GOAL OF THE EXERCISE:
Your task is to repeat exactly the lines below between the line holding "Q: What does r2SCAN give for CaAg2Ge2" and the line holding "Answer: percentage Ag", inclusive, and only those.

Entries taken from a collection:
Calculated properties

Q: What does r2SCAN give for B19 IrMo (remark: not checked against measurements)?
A: The percentage Mo s character of the projected density of states at the Fermi level is 4 %, the Mo p-state weight in the summed PDOS at E_F is 3 %, the Mo d-state weight in the summed PDOS at E_F is 55 %, the percentage Ir s character of the projected density of states at the Fermi level is 2 %, the Ir p-state weight in the summed PDOS at E_F is 4 % and the Ir d-state weight in the summed PDOS at E_F is 32 %.

Q: What does r2SCAN give for LuRu (space group Pm-3m, #221) (remark: not checked against measurements)?
A: The Ru d-state weight in the summed PDOS at E_F is 56 %.

Task: estimate the r2SCAN result for Ag2InMg (space group Fm-3m, #225) (remark: not checked against measurements; the lattice has imaginary phonons at 295 K in one or more functionals).
Answer: percentage Mg s character of the projected density of states at the Fermi level 4 %, Mg p-state weight in the summed PDOS at E_F 5 %, percentage Ag s character of the projected density of states at the Fermi level 8 %, Ag p-state weight in the summed PDOS at E_F 11 %, Ag d-state weight in the summed PDOS at E_F 9 % and percentage In s character of the projected density of states at the Fermi level 7 %

Q: What does r2SCAN give for AlMgSi (space group Pnma, #62) (remark: not checked against measurements)?
A: The percentage Si s character of the projected density of states at the Fermi level is 9 %, the Si p-state weight in the summed PDOS at E_F is 19 % and the Si d-state weight in the summed PDOS at E_F is 3 %.

Q: What does r2SCAN give for YNi2Si2 (space group I4/mmm) (remark: not checked against measurements)?
A: The percentage Y s character of the projected density of states at the Fermi level is 1 %, the Y d-state weight in the summed PDOS at E_F is 22 %, the percentage Si s character of the projected density of states at the Fermi level is 2 %, the Si p-state weight in the summed PDOS at E_F is 22 %, the Si d-state weight in the summed PDOS at E_F is 1 % and the percentage Ni s character of the projected density of states at the Fermi level is 1 %.

Q: What does r2SCAN give for CaCu5-type LaCu5 (space group P6/mmm) (remark: not checked against measurements)?
A: The Cu d-state weight in the summed PDOS at E_F is 25 %.

Task: estimate the r2SCAN result for Au2Si2Y (space group I4/mmm, #139) (remark: not checked against measurements).
Answer: percentage Y s character of the projected density of states at the Fermi level 2 %, Y p-state weight in the summed PDOS at E_F 1 %, Y d-state weight in the summed PDOS at E_F 32 %, percentage Si s character of the projected density of states at the Fermi level 4 %, Si p-state weight in the summed PDOS at E_F 37 % and Si d-state weight in the summed PDOS at E_F 1 %

Q: What does r2SCAN give for CaAg2Ge2 (space group I4/mmm) (remark: not checked against measurements)?
A: The percentage Ge s character of the projected density of states at the Fermi level is 5 % and the Ge p-state weight in the summed PDOS at E_F is 64 %.

Task: estimate the r2SCAN result for CuGaZr (space group P6_3/mmc, #194) (remark: not checked against measurements; the lattice has imaginary phonons at 295 K in one or more functionals).
Answer: percentage Zr s character of the projected density of states at the Fermi level 1 %, Zr p-state weight in the summed PDOS at E_F 1 %, Zr d-state weight in the summed PDOS at E_F 63 %, Cu p-state weight in the summed PDOS at E_F 2 %, Cu d-state weight in the summed PDOS at E_F 14 % and Ga p-state weight in the summed PDOS at E_F 19 %

Task: estimate the r2SCAN result for face-centered cubic Ag (remark: not checked against measurements).
Answer: percentage Ag s character of the projected density of states at the Fermi level 53 %, Ag p-state weight in the summed PDOS at E_F 30 % and Ag d-state weight in the summed PDOS at E_F 17 %

Q: What does r2SCAN give for nickeline (AsNi) (remark: not checked against measurements; the lattice has imaginary phonons at 295 K in one or more functionals)?
A: The percentage Ni s character of the projected density of states at the Fermi level is 1 %, the Ni p-state weight in the summed PDOS at E_F is 2 %, the Ni d-state weight in the summed PDOS at E_F is 51 %, the percentage As s character of the projected density of states at the Fermi level is 8 % and the As p-state weight in the summed PDOS at E_F is 36 %.

Task: estimate the r2SCAN result for Ag5Sr (space group P6/mmm, #191) (remark: not checked against measurements).
Answer: percentage Sr s character of the projected density of states at the Fermi level 8 %, Sr p-state weight in the summed PDOS at E_F 2 %, Sr d-state weight in the summed PDOS at E_F 8 %, percentage Ag s character of the projected density of states at the Fermi level 46 %, Ag p-state weight in the summed PDOS at E_F 23 % and Ag d-state weight in the summed PDOS at E_F 12 %

Task: estimate the r2SCAN result for 211 MAX phase AlCNb2 (remark: not checked against measurements).
Answer: Al p-state weight in the summed PDOS at E_F 6 %, Al d-state weight in the summed PDOS at E_F 1 %, percentage Nb s character of the projected density of states at the Fermi level 1 %, Nb p-state weight in the summed PDOS at E_F 1 %, Nb d-state weight in the summed PDOS at E_F 87 % and C p-state weight in the summed PDOS at E_F 4 %

Q: What does r2SCAN give for LaRh3Si2 (space group P6/mmm, #191) (remark: not checked against measurements; the lattice has imaginary phonons at 295 K in one or more functionals)?
A: The percentage La s character of the projected density of states at the Fermi level is 1 %, the La p-state weight in the summed PDOS at E_F is 1 %, the La d-state weight in the summed PDOS at E_F is 15 %, the La f-orbital share of the projected density of states at the Fermi level is 3 %, the percentage Rh s character of the projected density of states at the Fermi level is 3 % and the Rh p-state weight in the summed PDOS at E_F is 5 %.

Task: estimate the r2SCAN result for L12 Ir3V (remark: not checked against measurements).
Answer: percentage V s character of the projected density of states at the Fermi level 1 %, V p-state weight in the summed PDOS at E_F 1 %, V d-state weight in the summed PDOS at E_F 35 %, percentage Ir s character of the projected density of states at the Fermi level 2 %, Ir p-state weight in the summed PDOS at E_F 3 % and Ir d-state weight in the summed PDOS at E_F 59 %

Task: estimate the r2SCAN result for Ga (space group Cmcm, #63) (remark: not checked against measurements; the lattice has imaginary phonons at 295 K in one or more functionals).
Answer: percentage Ga s character of the projected density of states at the Fermi level 26 %, Ga p-state weight in the summed PDOS at E_F 72 % and Ga d-state weight in the summed PDOS at E_F 2 %

Task: estimate the r2SCAN result for Al2IrLi (space group Fm-3m, #225) (remark: not checked against measurements).
Answer: Al p-state weight in the summed PDOS at E_F 55 % and Al d-state weight in the summed PDOS at E_F 1 %

Task: estimate the r2SCAN result for S-Al2CuMg (remark: not checked against measurements).
Answer: Cu p-state weight in the summed PDOS at E_F 7 % and Cu d-state weight in the summed PDOS at E_F 6 %

Q: What does r2SCAN give for MgZn2-type Ru2Sc (remark: not checked against measurements)?
A: The percentage Sc s character of the projected density of states at the Fermi level is 2 %, the Sc d-state weight in the summed PDOS at E_F is 14 %, the percentage Ru s character of the projected density of states at the Fermi level is 3 %, the Ru p-state weight in the summed PDOS at E_F is 2 % and the Ru d-state weight in the summed PDOS at E_F is 79 %.

Q: What does r2SCAN give for Ge2Ni3Sr (space group P6_3/mmc, #194) (remark: not checked against measurements)?
A: The Sr p-state weight in the summed PDOS at E_F is 1 %, the Sr d-state weight in the summed PDOS at E_F is 4 %, the percentage Ni s character of the projected density of states at the Fermi level is 3 %, the Ni p-state weight in the summed PDOS at E_F is 3 %, the Ni d-state weight in the summed PDOS at E_F is 60 % and the percentage Ge s character of the projected density of states at the Fermi level is 3 %.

TASK ANSWER:
Q: What does r2SCAN give for CaAg2Ge2 (space group I4/mmm) (remark: not checked against measurements)?
A: The percentage Ge s character of the projected density of states at the Fermi level is 5 % and the Ge p-state weight in the summed PDOS at E_F is 64 %.

Task: estimate the r2SCAN result for CuGaZr (space group P6_3/mmc, #194) (remark: not checked against measurements; the lattice has imaginary phonons at 295 K in one or more functionals).
Answer: percentage Zr s character of the projected density of states at the Fermi level 1 %, Zr p-state weight in the summed PDOS at E_F 1 %, Zr d-state weight in the summed PDOS at E_F 63 %, Cu p-state weight in the summed PDOS at E_F 2 %, Cu d-state weight in the summed PDOS at E_F 14 % and Ga p-state weight in the summed PDOS at E_F 19 %

Task: estimate the r2SCAN result for face-centered cubic Ag (remark: not checked against measurements).
Answer: percentage Ag s character of the projected density of states at the Fermi level 53 %, Ag p-state weight in the summed PDOS at E_F 30 % and Ag d-state weight in the summed PDOS at E_F 17 %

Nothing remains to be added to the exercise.